## Aim of the task
Go through the records line by line from the top and repeat each one exactly, ending with the line that contains "- Cu₆AlSn [#25]: DFT-PBE V/N 14 Å³/atom".

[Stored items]
Calculated properties

- Ba₆SiGeO₁₀ [#121]: DFT-PBEsol (remark: doubtful) reciprocal of the direction-averaged inverse hole effective mass 1.135 m0
- ZrMo3Te8 [Pm], Br substituting for Te (site 3 of 8), 1 in 16: r²SCAN+rVV10 density of states within about 0.4 eV of the Fermi energy 0.485 states/eV per atom
- Cs2PtI6 [Fm-3m], Ga substituting for Pt, 1 in 4: DFT (LDA) (remark: doubtful: it includes the strain energy of another functional's geometry) substitution energy -0.4 eV
- Ta₂Mo₂O₁₁ [#166], two-dimensional crystal, 1 layer thick: DFT-PBE conduction band minimum below the vacuum level 6.1 eV
- 1T-HfSe2 [P-3m1], under +0.8% of biaxial strain in the (0001) plane: PBE+D3(BJ) unit-cell edge length a 3.745 Å, c lattice constant 6.056 Å; vs measured: unstrained HfSe2 (octahedral coordination, P-3m1): a = 3.748, c = 6.159 Å
- Cu₆AlSn [#25]: DFT-PBE V/N 14 Å³/atom
- FePtNi (11-20) surface [#156], slab thickness = 6.6 Å: SevenNet-0 (machine-learned potential) surface energy σ 1.6 J m-2
- HfTiN [#31]: DFT-PBEsol unit-cell edge length a 3.118 Å, lattice constant b 5.143 Å, c lattice constant 5.071 Å, ρ_calc 9.818 g/cm^3, average distance from each atom to its closest neighbor 2.123 Å, shortest interatomic distance 2.085 Å
- Li₂AgSn (110) surface [#225], slab thickness = 6.9 Å: DFT-PBE average distance from each atom to its closest neighbor 2.766 Å, separation of the film's two opposite outermost atomic planes 4.885 Å, shortest interatomic distance 2.655 Å
- Nb₄AlTe₈ (001) surface [#216], slab thickness = 11.2 Å: DFT-PBE WF 4.7 eV
- tantalum nitride (TaN) [#194], (10-10) surface, slab thickness = 5.0 Å: DFT-PBEsol WF 4.6 eV; vs measured: TaN (phase not stated): work function 4.3 eV (film, approximate, gate metal)
- Cs₄Ba₃Na₅ [#38]: DFT-PBE density of states within about 0.4 eV of the Fermi energy 1.041 states/eV per atom
- CuAu-ordered InGaP₂ [#115]: DFT-PBEsol unit-cell edge length a 3.988 Å, c lattice constant 5.692 Å, ρ_calc 4.522 g/cm^3, average distance from each atom to its closest neighbor 2.417 Å, mean In–neighbor distance (4 nearest neighbors) 2.521 Å
- CoCuSn₂ [#164], Zn_Co center, Zn doping level: 25%: DFT-PBEsol density of states within about 0.4 eV of the Fermi energy 0.552 states/eV per atom
- OsO2 [P42/mnm], (100) surface, 6.7 Å film: DFT-PBEsol average distance from each atom to its closest neighbor 1.936 Å, separation of the film's two opposite outermost atomic planes 6.465 Å, shortest interatomic distance 1.928 Å
- Li₂ScInO₄ (100) surface [#119], slab thickness = 4.2 Å: DFT-PBE (remark: doubtful: it includes the strain energy of another functional's geometry) surface energy σ 0.7 J m-2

First-principles data

We ran r²SCAN on GeN3Sc4 [P63/mmc] and found that its elongation of the equilibrium crystal shape is 1.63, its equilibrium crystal shape (ECS) flatness is 1, its Wulff area ratio A_{hkl}/A_total for the dominant form is 56 %, its mean surface energy of the equilibrium morphology is 1.70 J/m^2, its energy of formation of a 5 nm nanocrystal is -1.640 eV per atom and its sphericity Ψ of the equilibrium particle shape is 0.91. When InGeSiAs [Cc] is calculated with the study of doping limits (r²SCAN, against HSE06's band edges), the EF − EV at the p-type doping limit is 0.04 eV and the n-type doping limit (E_CBM − EF) is 0.09 eV. We ran r²SCAN on LaIr2O6 [P-31m] and found that its ρ_calc is 8.38 g/cm³, its energy above the convex hull of competing phases is 56 meV/atom and its cohesive energy (E_coh) is 5.57 eV per atom. When BaBi5Cu5O10Pb4Se5 [P4/n] is calculated with r²SCAN+rVV10, the ρ_calc is 8.71 g/cm³ and the cohesive energy (E_coh) is 4.02 eV per atom. We ran r²SCAN on Pd3Se8 [P21] and found that its formation energy is -0.26 eV per atom. We ran r²SCAN+rVV10 on AgSe32Te6W19 [R3] and found that its ρ_calc is 8.35 g/cm³, its energy above the convex hull of competing phases is 77 meV/atom, its cohesive energy (E_coh) is 5.00 eV per atom and its DOS(EF) is 0.12 per eV per atom. We ran r²SCAN on sodium bismuthate(V) [Pn-3] and found that its ρ_calc is 6.09 g/cm³, its energy above the convex hull of competing phases is 68 meV/atom and its cohesive energy (E_coh) is 3.58 eV per atom. Measurements on NaBiO3 (R-3) find a density of 6.5 g/cm³ (given as relative density). We ran r²SCANh on BInMg15P32Sn15 [P1] and found that its computed electronic band gap is 1.83 eV.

## Reply to the exercise
Calculated properties

- Ba₆SiGeO₁₀ [#121]: DFT-PBEsol (remark: doubtful) reciprocal of the direction-averaged inverse hole effective mass 1.135 m0
- ZrMo3Te8 [Pm], Br substituting for Te (site 3 of 8), 1 in 16: r²SCAN+rVV10 density of states within about 0.4 eV of the Fermi energy 0.485 states/eV per atom
- Cs2PtI6 [Fm-3m], Ga substituting for Pt, 1 in 4: DFT (LDA) (remark: doubtful: it includes the strain energy of another functional's geometry) substitution energy -0.4 eV
- Ta₂Mo₂O₁₁ [#166], two-dimensional crystal, 1 layer thick: DFT-PBE conduction band minimum below the vacuum level 6.1 eV
- 1T-HfSe2 [P-3m1], under +0.8% of biaxial strain in the (0001) plane: PBE+D3(BJ) unit-cell edge length a 3.745 Å, c lattice constant 6.056 Å; vs measured: unstrained HfSe2 (octahedral coordination, P-3m1): a = 3.748, c = 6.159 Å
- Cu₆AlSn [#25]: DFT-PBE V/N 14 Å³/atom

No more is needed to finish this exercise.